**Description of the task**
Reproduce the entries below exactly, but only from the line containing "Q: What does HSE06+D3" to the line containing "Task: estimate the rVV10", inclusive.

(Stored data entries)
☆ ☆ ☆ ☆ ☆ ☆ ☆

DFT results

Task: estimate the HSE result for Rb2IBrF2 (No. 63).
Answer: maximum phonon frequency at Γ (simulation cell) 262.4 1/cm and mixing energy relative to RbBrF and RbIF in the I4/mmm structure -17.33 meV/atom

Q: What does HISS give for sodium oxide (Na2O) (No. 136)?
A: The maximum phonon frequency at Γ (simulation cell) is 416.9 1/cm.

Q: What does GGA-PBEsol give for ZrMnCu2Se4 (No. 42)?
A: The maximum phonon frequency at Γ (simulation cell) is 266.5 1/cm and the maximum local spin moment is 4.060 Bohr magnetons.

Task: estimate the r²SCAN result for Zn3HgSeTe2S (No. 6).
Answer: maximum phonon frequency at Γ (simulation cell) 288.6 1/cm and mixing energy relative to HgZn3SeTe3 and HgZn3SeS3 in the Pmm2 structure 17.19 meV/atom

Task: estimate the HSE result for tin dioxide (SnO2) (No. 182).
Answer: maximum phonon frequency at Γ (simulation cell) 970.6 1/cm

Q: What does GFN1-xTB (tight binding) give for ordered Sn0.25Si0.625Ge0.125 (No. 6)?
A: The maximum phonon frequency at Γ (simulation cell) is 472.6 1/cm and the mixing energy relative to SnGe3 and SnSi3 in the R3m structure is -39.48 meV/atom.

Task: estimate the Stillinger-Weber (force field) result for ordered ZnS0.5Se0.5 (No. 8).
Answer: maximum phonon frequency at Γ (simulation cell) 443.8 1/cm

Q: What does SevenNet-l3i5 (machine-learned potential) give for BiInS2 (No. 12) (at 4 GPa) (remark: doubtful)?
A: The maximum phonon frequency at Γ (simulation cell) is 393.5 1/cm.

Task: estimate the HSE result for Pt3Pd3Hf2 (No. 69).
Answer: maximum phonon frequency at Γ (simulation cell) 215.4 1/cm and mixing energy relative to HfPd3 and HfPt3 in the Pm-3m structure -23.73 meV/atom

Task: estimate the r²SCAN result for Ga4AsP3 (P-43m).
Answer: maximum phonon frequency at Γ (simulation cell) 358.0 1/cm and mixing energy relative to GaP and GaAs in the F-43m structure 6.204 meV/atom

Q: What does HISS+SOC give for NbLiSe3 (No. 161)?
A: The maximum phonon frequency at Γ (simulation cell) is 323.1 1/cm.

Task: estimate the GGA-PBEsol result for ScCaPO (No. 51).
Answer: maximum phonon frequency at Γ (simulation cell) 534.1 1/cm

Task: estimate the DFT-LDA result for HgCaSrGe (No. 119).
Answer: maximum phonon frequency at Γ (simulation cell) 183.8 1/cm

Q: What does r²SCAN+rVV10 give for NiSe6IBr (No. 1)?
A: The maximum phonon frequency at Γ (simulation cell) is 299.1 1/cm and the mixing energy relative to NiSe6Br2 and NiSe6I2 in the P-1 structure is 2.610 meV/atom.

Task: estimate the GGA-PBEsol result for ordered Ba0.25Sr0.75O (No. 194).
Answer: maximum phonon frequency at Γ (simulation cell) 488.5 1/cm

Q: What does GGA-PBEsol give for SnMnLi2Se4 (No. 82) (+1.5% biaxial strain in the (001) plane)?
A: The maximum phonon frequency at Γ (simulation cell) is 346.3 1/cm, the maximum local spin moment is 4.141 Bohr magnetons, the strain energy is 0.912 meV/atom and the average in-plane normal stress (+ tensile, − compressive) is 0.385 GPa.

Q: What does HSE give for Li2SOH2 (No. 31) (remark: doubtful: two programs disagree under PBEsol)?
A: The maximum phonon frequency at Γ (simulation cell) is 3785 1/cm.

Q: What does HSE06+D3 give for NaAlP2Se3S3 (P1)?
A: The maximum phonon frequency at Γ (simulation cell) is 564.5 1/cm and the mixing energy relative to NaAlP2Se6 and NaAlP2S6 in the C2 structure is 5.815 meV/atom.

Task: estimate the PET-OMAD-S (machine-learned potential) result for Sn4P7N (No. 146).
Answer: maximum phonon frequency at Γ (simulation cell) 688.0 1/cm and mixing energy relative to SnN2 and SnP2 in the Pa-3 structure 55.07 meV/atom

Task: estimate the rVV10 result for TeOS (P21/m).
Answer: maximum phonon frequency at Γ (simulation cell) 559.3 1/cm

Task: estimate the r²SCAN result for CsTaF3 (Pm-3m) (remark: doubtful: the cells may be in different spin or electronic states, so their differences needn't come from the stated change).
Answer: maximum phonon frequency at Γ (simulation cell) 411.4 1/cm

Q: What does EAM (force field) give for ordered Mo0.5W0.5Co3 (No. 65)?
A: The maximum phonon frequency at Γ (simulation cell) is 293.0 1/cm and the mixing energy relative to MoCo3 and WCo3 in the I4/mmm structure is -1.007 meV/atom.

Task: estimate the HSE result for Cd2KCsSPo2 (No. 8).
Answer: maximum phonon frequency at Γ (simulation cell) 306.7 1/cm and mixing energy relative to Cs2Cd2SPo2 and K2Cd2SPo2 in the C2/m structure 2.110 meV/atom

Q: What does GGA-PBEsol give for K2GeAs2 (Ibam)?
A: The maximum phonon frequency at Γ (simulation cell) is 269.4 1/cm.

☆ ☆ ☆ ☆ ☆ ☆ ☆

**Task response**
Q: What does HSE06+D3 give for NaAlP2Se3S3 (P1)?
A: The maximum phonon frequency at Γ (simulation cell) is 564.5 1/cm and the mixing energy relative to NaAlP2Se6 and NaAlP2S6 in the C2 structure is 5.815 meV/atom.

Task: estimate the PET-OMAD-S (machine-learned potential) result for Sn4P7N (No. 146).
Answer: maximum phonon frequency at Γ (simulation cell) 688.0 1/cm and mixing energy relative to SnN2 and SnP2 in the Pa-3 structure 55.07 meV/atom

Task: estimate the rVV10 result for TeOS (P21/m).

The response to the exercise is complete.